| INSTRUCTIONS FOR THE TASK |
Among the lines below, list those containing the string "field".

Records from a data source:
Segment Open

[PET-OMat-S (machine-learned potential)] Zr3VN (Cmcm): lowest zone-center optical phonon frequency (negative if imaginary) = 85.74 cm^-1
[PBEsol] TiSiO4 (Cmmm), on the lattice of SnSiO4: lowest zone-center optical phonon frequency (negative if imaginary) = -137.3 cm^-1
[SevenNet-l3i5 (machine-learned potential)] Ba2TiRuO6 (P4/mmm): lowest zone-center optical phonon frequency (negative if imaginary) = -212.4 cm^-1
[EAM (force field)] hcp Ag, uniaxial [0001] strain of +0.5%: lowest zone-center optical phonon frequency (negative if imaginary) = 62.32 cm^-1
[EAM (force field)] Co6WTa (P-6m2, hexagonal): lowest zone-center optical phonon frequency (negative if imaginary) = 41.45 cm^-1
[PET-OMat-S (machine-learned potential)] SnSi4C5 (I-4, tetragonal): lowest zone-center optical phonon frequency (negative if imaginary) = 222.9 cm^-1
[PET-OMat-S (machine-learned potential)] HgPbSSe (P4/mmm, tetragonal): lowest zone-center optical phonon frequency (negative if imaginary) = -44.58 cm^-1
[PBE] GaN: lowest zone-center optical phonon frequency (negative if imaginary) = 137.5 cm^-1, ⟨ε_∞⟩ = 5.984 [lab value: electronic permittivity = 5.35 (hexagonal, 298 K)]
[LDA] L10 CuNi: lowest zone-center optical phonon frequency (negative if imaginary) = 199.5 cm^-1
[PBEsol] MgZnO2 (R-3m), -0.5% uniaxial strain along [11-20]: lowest zone-center optical phonon frequency (negative if imaginary) = 108.0 cm^-1, ⟨ε_∞⟩ = 4.102, zero-frequency electronic refractive index (directional average) = 2.025
[PET-OMat-S (machine-learned potential)] NiCoMn (P3m1, trigonal): lowest zone-center optical phonon frequency (negative if imaginary) = 117.1 cm^-1
[PET-OMat-S (machine-learned potential)] Pb6SeS2Te3 (P31m), on the lattice of Hg6SeS2Te3: lowest zone-center optical phonon frequency (negative if imaginary) = -34.09 cm^-1
[PET-OMat-S (machine-learned potential)] Sn2CGe (P-4m2): lowest zone-center optical phonon frequency (negative if imaginary) = 75.25 cm^-1
[LDA] GaLi3 (Fm-3m, cubic): lowest zone-center optical phonon frequency (negative if imaginary) = 214.9 cm^-1
[CHGNet 0.3.0 (machine-learned potential)] chalcopyrite GaAgS2: lowest zone-center optical phonon frequency (negative if imaginary) = 34.86 cm^-1
[MACE-MPA-0 (machine-learned potential)] LaSrRbTeO6 (F-43m, cubic): lowest zone-center optical phonon frequency (negative if imaginary) = -122.5 cm^-1
[PET-OMAD-S (machine-learned potential)] Sn3C2Ge (P3m1): lowest zone-center optical phonon frequency (negative if imaginary) = 19.97 cm^-1
[r2SCAN] HgZnSeTe (P3m1), +3% biaxial strain in the (11-20) plane: lowest zone-center optical phonon frequency (negative if imaginary) = 30.36 cm^-1
[PBEsol] In2PAs (R3m, rhombohedral): lowest zone-center optical phonon frequency (negative if imaginary) = 36.28 cm^-1
[MACE-MPA-0 (machine-learned potential)] BiRuSr2O6 (P4/mmm, tetragonal): lowest zone-center optical phonon frequency (negative if imaginary) = -133.9 cm^-1
[PBEsol] CaF2-type Al2Pt, biaxial ε_∥ = +1%, (001) plane: lowest zone-center optical phonon frequency (negative if imaginary) = 233.9 cm^-1
[PBE] SnTlKF6 (P3m1, trigonal): lowest zone-center optical phonon frequency (negative if imaginary) = -42.66 cm^-1, ⟨ε_∞⟩ = 2.459, zero-frequency electronic refractive index (directional average) = 1.568, birefringence Δn (n_e − n_o) = -0.026
[PBEsol] wurtzite MgO (P63mc, hexagonal), in the ZnO lattice: lowest zone-center optical phonon frequency (negative if imaginary) = 170.2 cm^-1
[PBEsol] h-ScN (P63/mmc, hexagonal): lowest zone-center optical phonon frequency (negative if imaginary) = 240.2 cm^-1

Segment Closed

| TASK RESPONSE |
[EAM (force field)] hcp Ag, uniaxial [0001] strain of +0.5%: lowest zone-center optical phonon frequency (negative if imaginary) = 62.32 cm^-1
[EAM (force field)] Co6WTa (P-6m2, hexagonal): lowest zone-center optical phonon frequency (negative if imaginary) = 41.45 cm^-1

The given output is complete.